■ EXERCISE BRIEF: Output only the lines below from the one containing "FeTaScGe₂ in C2/m, cell" to the one containing "SrMg2Pt(001) (Cmcm), 16.2", exactly as written, both ends kept.

Source records
Computed values

Ga5Al3Se7S in P3m1, +1.5% shear strain between [11-20] and [0001] | r2SCAN+D3(BJ) | average nearest-neighbor distance: 2.434 Å | shortest Ga nearest-neighbour distance: 2.373 Å | maximum distance from Ga to its first-shell neighbors: 2.481 Å
V₂NbC₂ in R3̄m, cell parameters taken from HfV₂C₂ | r²SCAN | average nearest-neighbor distance: 2.079 Å | Nb-site bond length averaged over the 6 nearest neighbours: 2.258 Å
Al₂Ni₃Co in Pmmm, uud spin arrangement | GGA-PBEsol | average nearest-neighbor distance: 2.463 Å
indium phosphide, shear strain of +2.25% between the [001] and [110] directions | HSE | average nearest-neighbor distance: 2.546 Å | shortest P nearest-neighbour distance: 2.546 Å | maximum distance from P to its first-shell neighbors: 2.564 Å
IrFePt₆ in P3̄m1, cell parameters taken from Rh₆FeIr | r²SCAN | average nearest-neighbor distance: 2.634 Å | Pt-site bond length averaged over the 12 nearest neighbours: 2.691 Å
SnCoMg₂ in P6₃/mmc, +1% biaxial strain parallel to (0001), zero out-of-plane strain | r²SCAN | average nearest-neighbor distance: 2.689 Å | shortest Mg nearest-neighbour distance: 2.819 Å | maximum distance from Mg to its first-shell neighbors: 3.001 Å
CoAg2AuIn2 in P-4m2, on the lattice of CoPd2AuIn2 | r²SCAN | average nearest-neighbor distance: 2.751 Å | Ag-site bond length averaged over the 9 nearest neighbours: 2.852 Å
Ti3S5Se in P3m1, on the lattice of Mo3S5Se | r2SCAN+D3(BJ) | average nearest-neighbor distance: 2.402 Å | Ti-site bond length averaged over the 6 nearest neighbours: 2.412 Å
Zn6S3Se2Te in R3m, +4.5% shear strain between [0001] and [1-100] | HSE | average nearest-neighbor distance: 2.399 Å | shortest Zn nearest-neighbour distance: 2.333 Å | maximum distance from Zn to its first-shell neighbors: 2.657 Å
GaAlS₂Te in Pmm2, shear strain of +1.5% between the [100] and [001] directions | HSE | average nearest-neighbor distance: 2.343 Å | shortest Al nearest-neighbour distance: 2.269 Å | maximum distance from Al to its first-shell neighbors: 2.563 Å
FeTaScGe₂ in C2/m, cell parameters taken from ScZrFeGe₂ | r²SCAN | average nearest-neighbor distance: 2.497 Å | Ta-site bond length averaged over the 6 nearest neighbours: 2.838 Å
C₄H₁₆B₅NO₁₁ in P1, +1.5% biaxial strain parallel to (001), zero out-of-plane strain | HSE06+D3 | average nearest-neighbor distance: 1.150 Å | shortest B nearest-neighbour distance: 1.352 Å | maximum distance from B to its first-shell neighbors: 1.481 Å
Sc₂K₂O₂TeS in Pmm2, cell parameters taken from K₂Ga₂O₂TeS | r²SCAN | average nearest-neighbor distance: 2.278 Å | Sc-site bond length averaged over the 2 nearest neighbours: 1.976 Å
CoPtGeSi in P4mm, cell parameters taken from PtTiGeSi | r²SCAN | average nearest-neighbor distance: 2.490 Å | Co-site bond length averaged over the 10 nearest neighbours: 2.748 Å
V3Ta2Al in P4/mmm, on the lattice of V3W2Al | r²SCAN | average nearest-neighbor distance: 2.644 Å | Ta-site bond length averaged over the 14 nearest neighbours: 2.849 Å
Ti₂NbZr₃Ge₄ in Amm2, +1.6% biaxial strain parallel to (100), zero out-of-plane strain | r²SCAN | average nearest-neighbor distance: 2.682 Å | shortest Nb nearest-neighbour distance: 2.672 Å | maximum distance from Nb to its first-shell neighbors: 2.800 Å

Sr2FeNiO6 (Fm-3m), neutral V_Fe defect, 40-atom simulation cell by HSEsol (remark: doubtful) → net spin moment of the cell 15.38 μB
Nb2MoCN2 (P3m1), Pb_Nb defect (next to 3 C and 3 N), 1-in-8 replacement by r2SCAN+rVV10+SOC → substitution energy 6.73 eV
SrMg2Pt(001) (Cmcm), 16.2 Å thick film by vdW-DF-C09 → density of states within about 0.2 eV of the Fermi level 0.490 states/eV per atom
CsIrS2(11-20) (P6_3/mmc), 9.4 Å thick film by HSE06 (remark: doubtful: it includes the strain energy of another functional's geometry) → surface energy 0.63 J/m2
Fe2Ge3 (P-4c2), neutral V_Ge defect (5-fold site), 40-atom simulation cell by PBEsol → net spin moment of the cell 3.926 μB, largest spin moment on one atom 1.209 μB
In4AlP2Sb3(100) (C2), 9.7 Å thick film by HSE12s+SOC → calculated smallest direct gap 1.442 eV
LaZrTaN3 (P2_1/m), neutral V_La defect, 24-atom simulation cell by PBEsol → density of states within about 0.4 eV of the Fermi level 0.371 states/eV per atom
Tl2ReCl6(111) (Fm-3m), 11.2 Å thick film by BLYP (remark: not the ground state) → electron affinity 4.43 eV
Sb8Te3 (C2/m), neutral N_i defect, antimony-rich, 33 atoms/cell by PET-OMAD-S (machine-learned potential) (remark: doubtful: it includes the strain energy of another functional's geometry) → defect formation energy 2.13 eV
In4GaAl2As7 (P1), neutral Al_As defect (site 7 of 7), 28-atom simulation cell by PBEsol (remark: doubtful) → net spin moment of the cell 0.288 μB, largest spin moment on one atom 0.038 μB
rock-salt GaN(110), 7.5 Å thick film by r²SCAN → work function 4.79 eV; vs experiment: GaN (P63mc): work function = 4.1 eV
Ir3PtGa4(110) (P4/mmm), 10.3 Å thick film by HSE06 → density of states within about 0.2 eV of the Fermi level 0.241 states/eV per atom
Lu2Ir2O7 (Fd-3m) by LDA → density of states within about 0.4 eV of the Fermi level 0.459 states/eV per atom
Zr2TaFe (P4mm) by PET-OMat-S (machine-learned potential) → bulk modulus 114 GPa
Nb2RhCo2 (P4/mbm) by SevenNet-0 (machine-learned potential) → elastic constant C44 41.32 GPa, Poisson's ratio (Hill average) 0.430, longitudinal speed of sound in a polycrystal 5.215 km/s, transverse speed of sound in a polycrystal 1.825 km/s, elastic Debye temperature 253.8 K
IrCuIn4 (Fmmm) by r²SCAN → density of states within about 0.4 eV of the Fermi level 0.486 states/eV per atom
rhombohedral BaBiO3 (R-3), Au_Bi defect (site 2 of 2), 1-in-6 replacement by HSE06 (remark: doubtful) → calculated widest gap near the Fermi level 0.866 eV
LaAuS2 (R-3m), Pt_Au defect, 1-in-7 replacement by N12-SX → calculated widest gap near the Fermi level 1.702 eV, calculated gap between filled and empty levels 1.337 eV, net spin moment of the cell 1 μB, largest spin moment on one atom 0.682 μB
BiSbSe2Te (R3m), 2D sheet, 2 monolayers by LDA → ionization energy 5.64 eV
WPt5(10-10) (R32), 5.5 Å thick film by HSE06 → calculated band gap 0.00 eV
CoAl11 (P-3m1), neutral B interstitial, 48-atom cell by PBEsol+DMFT → largest lasting moment of a d shell in the paramagnet 0.353 μB, largest instantaneous moment of a d shell 1.367 μB
TaTiNb2Zn12 (I4/mmm) by r2SCAN+rVV10 → volume 14.6 Å³/atom
Y3ScAl4 (Im-3m) by SevenNet-0 (machine-learned potential) → energy of formation -0.43 eV/atom
Sr2NiGe (R3m), neutral Ni_Ge defect, 28-atom simulation cell by PBEsol → density of states within about 0.4 eV of the Fermi level 0.862 states/eV per atom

Calculated properties

ZnGeMoO6 (space group P4_2nm) was studied in hybrid DFT (HSE06), where its calculated smallest direct gap equals 2.89 eV, its calculated band gap in the presence of spin-orbit coupling equals 2.89 eV, its mass density equals 5.87 g/cm³ and its energy relative to the most stable decomposition products equals 140 meV per atom.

■ SOLUTION TO THIS EXERCISE:
FeTaScGe₂ in C2/m, cell parameters taken from ScZrFeGe₂ | r²SCAN | average nearest-neighbor distance: 2.497 Å | Ta-site bond length averaged over the 6 nearest neighbours: 2.838 Å
C₄H₁₆B₅NO₁₁ in P1, +1.5% biaxial strain parallel to (001), zero out-of-plane strain | HSE06+D3 | average nearest-neighbor distance: 1.150 Å | shortest B nearest-neighbour distance: 1.352 Å | maximum distance from B to its first-shell neighbors: 1.481 Å
Sc₂K₂O₂TeS in Pmm2, cell parameters taken from K₂Ga₂O₂TeS | r²SCAN | average nearest-neighbor distance: 2.278 Å | Sc-site bond length averaged over the 2 nearest neighbours: 1.976 Å
CoPtGeSi in P4mm, cell parameters taken from PtTiGeSi | r²SCAN | average nearest-neighbor distance: 2.490 Å | Co-site bond length averaged over the 10 nearest neighbours: 2.748 Å
V3Ta2Al in P4/mmm, on the lattice of V3W2Al | r²SCAN | average nearest-neighbor distance: 2.644 Å | Ta-site bond length averaged over the 14 nearest neighbours: 2.849 Å
Ti₂NbZr₃Ge₄ in Amm2, +1.6% biaxial strain parallel to (100), zero out-of-plane strain | r²SCAN | average nearest-neighbor distance: 2.682 Å | shortest Nb nearest-neighbour distance: 2.672 Å | maximum distance from Nb to its first-shell neighbors: 2.800 Å

Sr2FeNiO6 (Fm-3m), neutral V_Fe defect, 40-atom simulation cell by HSEsol (remark: doubtful) → net spin moment of the cell 15.38 μB
Nb2MoCN2 (P3m1), Pb_Nb defect (next to 3 C and 3 N), 1-in-8 replacement by r2SCAN+rVV10+SOC → substitution energy 6.73 eV
SrMg2Pt(001) (Cmcm), 16.2 Å thick film by vdW-DF-C09 → density of states within about 0.2 eV of the Fermi level 0.490 states/eV per atom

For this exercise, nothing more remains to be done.